[WORK REQUIRED] Exactly as they stand, write out all of the entries again.

[PROVIDED DATA]
Within r²SCAN+rVV10, Ce1 Cs1 Se4 Si1 (P212121) is found to have an average net Bader charge per Cs atom of 0.82 e, an average net Bader charge per Ce atom of 1.84 e, an average net Bader charge per Si atom of 2.25 e and an average net Bader charge per Se atom of -1.23 e.
ordered Ba0.5Sr0.5AlSi (P-3m1) was studied in r²SCAN, where its average net Bader charge per Ba atom equals 1.13 e, its average net Bader charge per Sr atom equals 1.34 e, its average net Bader charge per Al atom equals 1.17 e and its average net Bader charge per Si atom equals -2.41 e.
K3ZnNi2F9 (P-3m1) was studied in r²SCAN+U, where its average net Bader charge per K atom equals 0.90 e, its average net Bader charge per Zn atom equals 1.52 e, its average net Bader charge per Ni atom equals 1.49 e and its average net Bader charge per F atom equals -0.80 e.
Li4 Mn1 O8 V3 (C2/m) was studied in r²SCAN+U, where its average net Bader charge per Li atom equals 0.90 e, its average net Bader charge per Mn atom equals 1.77 e, its average net Bader charge per V atom equals 1.89 e and its average net Bader charge per O atom equals -1.38 e.
Within r²SCAN, As1 P1 Rh1 (P21) is found to have an average net Bader charge per Rh atom of -0.06 e, an average net Bader charge per As atom of 0.11 e and an average net Bader charge per P atom of -0.05 e.
Within r²SCAN+U+rVV10, Ca1 Cl6 Mn1 Tl2 (R-3) is found to have an average net Bader charge per Tl atom of 0.78 e, an average net Bader charge per Ca atom of 1.59 e, an average net Bader charge per Mn atom of 1.48 e and an average net Bader charge per Cl atom of -0.77 e.
BaLaPdS3 (Cmcm) was studied in r²SCAN+rVV10, where its average net Bader charge per Ba atom equals 1.47 e, its average net Bader charge per La atom equals 1.85 e, its average net Bader charge per Pd atom equals 0.03 e and its average net Bader charge per S atom equals -1.12 e.
Ca4ScIn5 (P4/mmm) was studied in r²SCAN, where its average net Bader charge per Ca atom equals 1.30 e, its average net Bader charge per Sc atom equals 1.36 e and its average net Bader charge per In atom equals -1.32 e.
Within r²SCAN, Ni11As8 (P41212) is found to have an average net Bader charge per Ni atom of 0.13 e and an average net Bader charge per As atom of -0.19 e.
Within r²SCAN, Al3 Zr2 (P4/m) is found to have an average net Bader charge per Zr atom of 0.83 e and an average net Bader charge per Al atom of -0.55 e.
Within r²SCAN, C3 Nb4 S3 Ti2 (C2/c) is found to have an average net Bader charge per Ti atom of 1.63 e, an average net Bader charge per Nb atom of 1.57 e, an average net Bader charge per C atom of -1.92 e and an average net Bader charge per S atom of -1.26 e.
Within r²SCAN+rVV10, K5O2I (Cmcm) is found to have an average net Bader charge per K atom of 0.77 e, an average net Bader charge per O atom of -1.51 e and an average net Bader charge per I atom of -0.84 e.
KAuSe2 (P4/mbm) was studied in r²SCAN+rVV10, where its average net Bader charge per K atom equals 0.81 e, its average net Bader charge per Au atom equals 0.10 e and its average net Bader charge per Se atom equals -0.46 e.
Within r²SCAN, CaBi2NpO8 (Cmmm) is found to have an average net Bader charge per Ca atom of 1.63 e, an average net Bader charge per Bi atom of 2.27 e, an average net Bader charge per Np atom of 2.82 e and an average net Bader charge per O atom of -1.12 e.
Within r²SCAN, Ag3 Bi3 S8 Ti1 (R-3m) is found to have an average net Bader charge per Ag atom of 0.52 e, an average net Bader charge per Bi atom of 1.34 e, an average net Bader charge per Ti atom of 1.89 e and an average net Bader charge per S atom of -0.94 e.
La5Pd (Cmmm) was studied in r²SCAN, where its average net Bader charge per La atom equals 0.36 e and its average net Bader charge per Pd atom equals -1.79 e.
Within r²SCAN, Sr3Au (P4/mmm) is found to have an average net Bader charge per Sr atom of 0.62 e and an average net Bader charge per Au atom of -1.86 e.
Within r²SCAN, Mg5 Zn24 (I-43m) is found to have an average net Bader charge per Mg atom of 1.59 e and an average net Bader charge per Zn atom of -0.33 e.
NaCoPO4 (P21/c) was studied in r²SCAN+U, where its average net Bader charge per Na atom equals 0.89 e, its average net Bader charge per Co atom equals 1.43 e, its average net Bader charge per P atom equals 3.87 e and its average net Bader charge per O atom equals -1.55 e.
Within r²SCAN, Al1 Ba2 In1 O5 (Imma) is found to have an average net Bader charge per Ba atom of 1.56 e, an average net Bader charge per In atom of 1.94 e, an average net Bader charge per Al atom of 2.54 e and an average net Bader charge per O atom of -1.52 e.
Within r²SCAN, La2 Rh5 Zn12 (R-3m) is found to have an average net Bader charge per La atom of 1.48 e, an average net Bader charge per Rh atom of -0.63 e and an average net Bader charge per Zn atom of 0.02 e.
Within r²SCAN, N2 Ta1 Zr3 (Cmcm) is found to have an average net Bader charge per Zr atom of 1.27 e, an average net Bader charge per Ta atom of 0.09 e and an average net Bader charge per N atom of -1.94 e.
Within r²SCAN, Ga4 La2 Pt3 Ti1 (P-4m2) is found to have an average net Bader charge per La atom of 1.61 e, an average net Bader charge per Ti atom of 1.22 e, an average net Bader charge per Pt atom of -1.54 e and an average net Bader charge per Ga atom of 0.05 e.
Within r²SCAN, Al1 Ti2 Zr1 (Amm2) is found to have an average net Bader charge per Zr atom of 0.29 e, an average net Bader charge per Ti atom of 0.49 e and an average net Bader charge per Al atom of -1.27 e.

[TASK RESPONSE]
Within r²SCAN+rVV10, Ce1 Cs1 Se4 Si1 (P212121) is found to have an average net Bader charge per Cs atom of 0.82 e, an average net Bader charge per Ce atom of 1.84 e, an average net Bader charge per Si atom of 2.25 e and an average net Bader charge per Se atom of -1.23 e.
ordered Ba0.5Sr0.5AlSi (P-3m1) was studied in r²SCAN, where its average net Bader charge per Ba atom equals 1.13 e, its average net Bader charge per Sr atom equals 1.34 e, its average net Bader charge per Al atom equals 1.17 e and its average net Bader charge per Si atom equals -2.41 e.
K3ZnNi2F9 (P-3m1) was studied in r²SCAN+U, where its average net Bader charge per K atom equals 0.90 e, its average net Bader charge per Zn atom equals 1.52 e, its average net Bader charge per Ni atom equals 1.49 e and its average net Bader charge per F atom equals -0.80 e.
Li4 Mn1 O8 V3 (C2/m) was studied in r²SCAN+U, where its average net Bader charge per Li atom equals 0.90 e, its average net Bader charge per Mn atom equals 1.77 e, its average net Bader charge per V atom equals 1.89 e and its average net Bader charge per O atom equals -1.38 e.
Within r²SCAN, As1 P1 Rh1 (P21) is found to have an average net Bader charge per Rh atom of -0.06 e, an average net Bader charge per As atom of 0.11 e and an average net Bader charge per P atom of -0.05 e.
Within r²SCAN+U+rVV10, Ca1 Cl6 Mn1 Tl2 (R-3) is found to have an average net Bader charge per Tl atom of 0.78 e, an average net Bader charge per Ca atom of 1.59 e, an average net Bader charge per Mn atom of 1.48 e and an average net Bader charge per Cl atom of -0.77 e.
BaLaPdS3 (Cmcm) was studied in r²SCAN+rVV10, where its average net Bader charge per Ba atom equals 1.47 e, its average net Bader charge per La atom equals 1.85 e, its average net Bader charge per Pd atom equals 0.03 e and its average net Bader charge per S atom equals -1.12 e.
Ca4ScIn5 (P4/mmm) was studied in r²SCAN, where its average net Bader charge per Ca atom equals 1.30 e, its average net Bader charge per Sc atom equals 1.36 e and its average net Bader charge per In atom equals -1.32 e.
Within r²SCAN, Ni11As8 (P41212) is found to have an average net Bader charge per Ni atom of 0.13 e and an average net Bader charge per As atom of -0.19 e.
Within r²SCAN, Al3 Zr2 (P4/m) is found to have an average net Bader charge per Zr atom of 0.83 e and an average net Bader charge per Al atom of -0.55 e.
Within r²SCAN, C3 Nb4 S3 Ti2 (C2/c) is found to have an average net Bader charge per Ti atom of 1.63 e, an average net Bader charge per Nb atom of 1.57 e, an average net Bader charge per C atom of -1.92 e and an average net Bader charge per S atom of -1.26 e.
Within r²SCAN+rVV10, K5O2I (Cmcm) is found to have an average net Bader charge per K atom of 0.77 e, an average net Bader charge per O atom of -1.51 e and an average net Bader charge per I atom of -0.84 e.
KAuSe2 (P4/mbm) was studied in r²SCAN+rVV10, where its average net Bader charge per K atom equals 0.81 e, its average net Bader charge per Au atom equals 0.10 e and its average net Bader charge per Se atom equals -0.46 e.
Within r²SCAN, CaBi2NpO8 (Cmmm) is found to have an average net Bader charge per Ca atom of 1.63 e, an average net Bader charge per Bi atom of 2.27 e, an average net Bader charge per Np atom of 2.82 e and an average net Bader charge per O atom of -1.12 e.
Within r²SCAN, Ag3 Bi3 S8 Ti1 (R-3m) is found to have an average net Bader charge per Ag atom of 0.52 e, an average net Bader charge per Bi atom of 1.34 e, an average net Bader charge per Ti atom of 1.89 e and an average net Bader charge per S atom of -0.94 e.
La5Pd (Cmmm) was studied in r²SCAN, where its average net Bader charge per La atom equals 0.36 e and its average net Bader charge per Pd atom equals -1.79 e.
Within r²SCAN, Sr3Au (P4/mmm) is found to have an average net Bader charge per Sr atom of 0.62 e and an average net Bader charge per Au atom of -1.86 e.
Within r²SCAN, Mg5 Zn24 (I-43m) is found to have an average net Bader charge per Mg atom of 1.59 e and an average net Bader charge per Zn atom of -0.33 e.
NaCoPO4 (P21/c) was studied in r²SCAN+U, where its average net Bader charge per Na atom equals 0.89 e, its average net Bader charge per Co atom equals 1.43 e, its average net Bader charge per P atom equals 3.87 e and its average net Bader charge per O atom equals -1.55 e.
Within r²SCAN, Al1 Ba2 In1 O5 (Imma) is found to have an average net Bader charge per Ba atom of 1.56 e, an average net Bader charge per In atom of 1.94 e, an average net Bader charge per Al atom of 2.54 e and an average net Bader charge per O atom of -1.52 e.
Within r²SCAN, La2 Rh5 Zn12 (R-3m) is found to have an average net Bader charge per La atom of 1.48 e, an average net Bader charge per Rh atom of -0.63 e and an average net Bader charge per Zn atom of 0.02 e.
Within r²SCAN, N2 Ta1 Zr3 (Cmcm) is found to have an average net Bader charge per Zr atom of 1.27 e, an average net Bader charge per Ta atom of 0.09 e and an average net Bader charge per N atom of -1.94 e.
Within r²SCAN, Ga4 La2 Pt3 Ti1 (P-4m2) is found to have an average net Bader charge per La atom of 1.61 e, an average net Bader charge per Ti atom of 1.22 e, an average net Bader charge per Pt atom of -1.54 e and an average net Bader charge per Ga atom of 0.05 e.
Within r²SCAN, Al1 Ti2 Zr1 (Amm2) is found to have an average net Bader charge per Zr atom of 0.29 e, an average net Bader charge per Ti atom of 0.49 e and an average net Bader charge per Al atom of -1.27 e.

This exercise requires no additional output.